What to work on => Your answer should be the full set of records, printed exactly as they stand.

[Dataset entries]

| Crystal | Symmetry | System | Functional | Remark | Result |
|---|---|---|---|---|---|
| BaSi2 (barium disilicide) | P4332, #212 | cobalt atom occupying a silicon lattice site, 1 in 32 | PBEsol+SOC | - | net spin moment of the cell 0.991 μB; largest spin moment on one atom 0.507 μB; largest orbital moment on one atom, in size 0.043 μB |
| Ga2Al | P4/mmm | (001) surface, 12.2 Å film | hybrid DFT (HSE06) | doubtful | density of states within about 0.2 eV of the Fermi level 0.324 states/eV per atom |
| Ta2MoWSi2C6 | Cm, #8 | - | hybrid DFT (HSE06) | - | volume 12.3 Å³ per atom |
| TiGe | - | film, in (001) orientation,, about 9 Å thick | DFT (PBEsol) | - | lattice constant a 3.574 Å; lattice constant b 9.528 Å; mean distance to the nearest neighbour 2.537 Å; height between the outermost atoms 7.709 Å |
| FeB-type HfSi | Pnma | (001) surface, 10.4 Å film | rev-vdW-DF2 | doubtful: it includes the strain energy of another functional's geometry | surface energy 2.60 J/m² |
| In4SiGeS10 | P1, #1 | - | DFT (PBEsol) | - | formation energy -0.45 eV per atom |
| Ta2Ru3IrAl2 | P4mm, #99 | (110)-oriented surface, 8.7 Å film | DFT (r2SCAN) | - | work function 4.70 eV |
| Pb2RuBiO6 | P21/c | (001) surface, 8.3 Å film | DFT-LDA | not the ground state; doubtful: it includes the strain energy of another functional's geometry | surface energy 0.87 J/m² |
| BaInGa2Ge | C2, #5 | (100)-oriented surface, 7.2 Å film | DFT (PBEsol) | - | mean distance to the nearest neighbour 2.789 Å; distance between the film's outermost nuclei 5.293 Å; shortest distance between two atoms 2.548 Å |
| Sr3Ir2Ga4 | C2/m | - | HSE12s | - | computed band gap 0.00 eV |
| RhHg2 | P4/mmm, #123 | cadmium atom occupying a mercury lattice site, 1 in 16 | WC | doubtful: it includes the strain energy of another functional's geometry | substitution energy -0.34 eV |
| PdZn8 | I4/mmm | - | SevenNet-0 (machine-learned potential) | - | elastic constant C11 68.26 GPa; elastic constant C12 92.09 GPa; elastic constant C13 73.63 GPa; elastic constant C33 94.53 GPa; elastic constant C44 -8.01 GPa |
| BaSr2AlO | Pmmm, #47 | neutral oxygen vacancy, 30-atom cell | DFT (r2SCAN) | - | density of states within about 0.4 eV of the Fermi level 0.728 states/eV per atom |
| Rh3Co7 | P-6m2 | Ru substituting for Co (site 2 of 4), 14.3% Ru | r2SCAN-L | - | density of states within about 0.4 eV of the Fermi level 1.119 states/eV per atom; spin polarisation near the Fermi level -20.29 %; net spin moment of the cell 11.84 μB; largest spin moment on one atom 1.851 μB |
| TaRu5Al4 | P4/mmm, #123 | copper atom occupying a ruthenium lattice site (next to 4 Al, 6 Ru and 4 Ta), 1 in 20 | SevenNet-l3i5 (machine-learned potential) | - | substitution energy 0.73 eV |
| Mg6LaCu2 | P4/mmm | Au substituting for Mg (site 2 of 3), 1 in 24 | DFT (PBEsol) | - | density of states within about 0.4 eV of the Fermi level 0.547 states/eV per atom |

Simulation summary

Within r²SCAN+rVV10, AlB2N3 in P63/mcm is found to have a volume of 11.0 Å³ per atom.
KLi2Sb in Pmmn was studied in HSE06, where its volume equals 27.5 Å³ per atom.
NiS6F2 in P-1 was studied in rev-vdW-DF2, where its volume equals 18.6 Å³ per atom.
Sc3S2 in R-3c was studied in SevenNet-0 (machine-learned potential), where its volume equals 20.3 Å³ per atom.
AgMnO2 in C2/m was studied in PET-OMat-S (machine-learned potential) (remark: not the ground state), where its volume equals 13.2 Å³ per atom.
tetragonal Ta3NbSn8 in P422 was studied in PBEsol, where its volume equals 21.8 Å³ per atom.
Within r2SCAN, monoclinic Mg4HgPbSe4Te2 in Cm is found to have a volume of 30.7 Å³ per atom.
tetragonal MgSc4Ag in P4/mmm was studied in PBEsol, where its volume equals 22.2 Å³ per atom.
Within PET-MAD-S 1.6 (machine-learned potential), orthorhombic Ag5AuGe2 in Amm2 is found to have a volume of 17.4 Å³ per atom.
Within PET-OMat-S (machine-learned potential), orthorhombic CdZn2Te3 in Cmc21 is found to have a volume of 31.6 Å³ per atom.
Within PET-OMat-S (machine-learned potential), monoclinic Ag2Au6InSb in C2 is found to have a volume of 19.1 Å³ per atom.
trigonal Zr3RuZn2 in P-3m1 was studied in MACE-MPA-0 (machine-learned potential), where its volume equals 18.2 Å³ per atom.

DFT results

Task: estimate the DFT (PBEsol) result for MnFePd6 (space group Fm-3m) (+3% (001) biaxial strain).
Answer: ρ_calc 10.74 g cm⁻³, mean NN distance 2.708 angstrom, shortest Pd–neighbor distance in the first coordination shell 2.708 angstrom, longest Pd bond length in the first coordination shell 2.800 angstrom and strain perpendicular to the (001) plane -3.920 %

Expected answer =>
| Crystal | Symmetry | System | Functional | Remark | Result |
|---|---|---|---|---|---|
| BaSi2 (barium disilicide) | P4332, #212 | cobalt atom occupying a silicon lattice site, 1 in 32 | PBEsol+SOC | - | net spin moment of the cell 0.991 μB; largest spin moment on one atom 0.507 μB; largest orbital moment on one atom, in size 0.043 μB |
| Ga2Al | P4/mmm | (001) surface, 12.2 Å film | hybrid DFT (HSE06) | doubtful | density of states within about 0.2 eV of the Fermi level 0.324 states/eV per atom |
| Ta2MoWSi2C6 | Cm, #8 | - | hybrid DFT (HSE06) | - | volume 12.3 Å³ per atom |
| TiGe | - | film, in (001) orientation,, about 9 Å thick | DFT (PBEsol) | - | lattice constant a 3.574 Å; lattice constant b 9.528 Å; mean distance to the nearest neighbour 2.537 Å; height between the outermost atoms 7.709 Å |
| FeB-type HfSi | Pnma | (001) surface, 10.4 Å film | rev-vdW-DF2 | doubtful: it includes the strain energy of another functional's geometry | surface energy 2.60 J/m² |
| In4SiGeS10 | P1, #1 | - | DFT (PBEsol) | - | formation energy -0.45 eV per atom |
| Ta2Ru3IrAl2 | P4mm, #99 | (110)-oriented surface, 8.7 Å film | DFT (r2SCAN) | - | work function 4.70 eV |
| Pb2RuBiO6 | P21/c | (001) surface, 8.3 Å film | DFT-LDA | not the ground state; doubtful: it includes the strain energy of another functional's geometry | surface energy 0.87 J/m² |
| BaInGa2Ge | C2, #5 | (100)-oriented surface, 7.2 Å film | DFT (PBEsol) | - | mean distance to the nearest neighbour 2.789 Å; distance between the film's outermost nuclei 5.293 Å; shortest distance between two atoms 2.548 Å |
| Sr3Ir2Ga4 | C2/m | - | HSE12s | - | computed band gap 0.00 eV |
| RhHg2 | P4/mmm, #123 | cadmium atom occupying a mercury lattice site, 1 in 16 | WC | doubtful: it includes the strain energy of another functional's geometry | substitution energy -0.34 eV |
| PdZn8 | I4/mmm | - | SevenNet-0 (machine-learned potential) | - | elastic constant C11 68.26 GPa; elastic constant C12 92.09 GPa; elastic constant C13 73.63 GPa; elastic constant C33 94.53 GPa; elastic constant C44 -8.01 GPa |
| BaSr2AlO | Pmmm, #47 | neutral oxygen vacancy, 30-atom cell | DFT (r2SCAN) | - | density of states within about 0.4 eV of the Fermi level 0.728 states/eV per atom |
| Rh3Co7 | P-6m2 | Ru substituting for Co (site 2 of 4), 14.3% Ru | r2SCAN-L | - | density of states within about 0.4 eV of the Fermi level 1.119 states/eV per atom; spin polarisation near the Fermi level -20.29 %; net spin moment of the cell 11.84 μB; largest spin moment on one atom 1.851 μB |
| TaRu5Al4 | P4/mmm, #123 | copper atom occupying a ruthenium lattice site (next to 4 Al, 6 Ru and 4 Ta), 1 in 20 | SevenNet-l3i5 (machine-learned potential) | - | substitution energy 0.73 eV |
| Mg6LaCu2 | P4/mmm | Au substituting for Mg (site 2 of 3), 1 in 24 | DFT (PBEsol) | - | density of states within about 0.4 eV of the Fermi level 0.547 states/eV per atom |

Simulation summary

Within r²SCAN+rVV10, AlB2N3 in P63/mcm is found to have a volume of 11.0 Å³ per atom.
KLi2Sb in Pmmn was studied in HSE06, where its volume equals 27.5 Å³ per atom.
NiS6F2 in P-1 was studied in rev-vdW-DF2, where its volume equals 18.6 Å³ per atom.
Sc3S2 in R-3c was studied in SevenNet-0 (machine-learned potential), where its volume equals 20.3 Å³ per atom.
AgMnO2 in C2/m was studied in PET-OMat-S (machine-learned potential) (remark: not the ground state), where its volume equals 13.2 Å³ per atom.
tetragonal Ta3NbSn8 in P422 was studied in PBEsol, where its volume equals 21.8 Å³ per atom.
Within r2SCAN, monoclinic Mg4HgPbSe4Te2 in Cm is found to have a volume of 30.7 Å³ per atom.
tetragonal MgSc4Ag in P4/mmm was studied in PBEsol, where its volume equals 22.2 Å³ per atom.
Within PET-MAD-S 1.6 (machine-learned potential), orthorhombic Ag5AuGe2 in Amm2 is found to have a volume of 17.4 Å³ per atom.
Within PET-OMat-S (machine-learned potential), orthorhombic CdZn2Te3 in Cmc21 is found to have a volume of 31.6 Å³ per atom.
Within PET-OMat-S (machine-learned potential), monoclinic Ag2Au6InSb in C2 is found to have a volume of 19.1 Å³ per atom.
trigonal Zr3RuZn2 in P-3m1 was studied in MACE-MPA-0 (machine-learned potential), where its volume equals 18.2 Å³ per atom.

DFT results

Task: estimate the DFT (PBEsol) result for MnFePd6 (space group Fm-3m) (+3% (001) biaxial strain).
Answer: ρ_calc 10.74 g cm⁻³, mean NN distance 2.708 angstrom, shortest Pd–neighbor distance in the first coordination shell 2.708 angstrom, longest Pd bond length in the first coordination shell 2.800 angstrom and strain perpendicular to the (001) plane -3.920 %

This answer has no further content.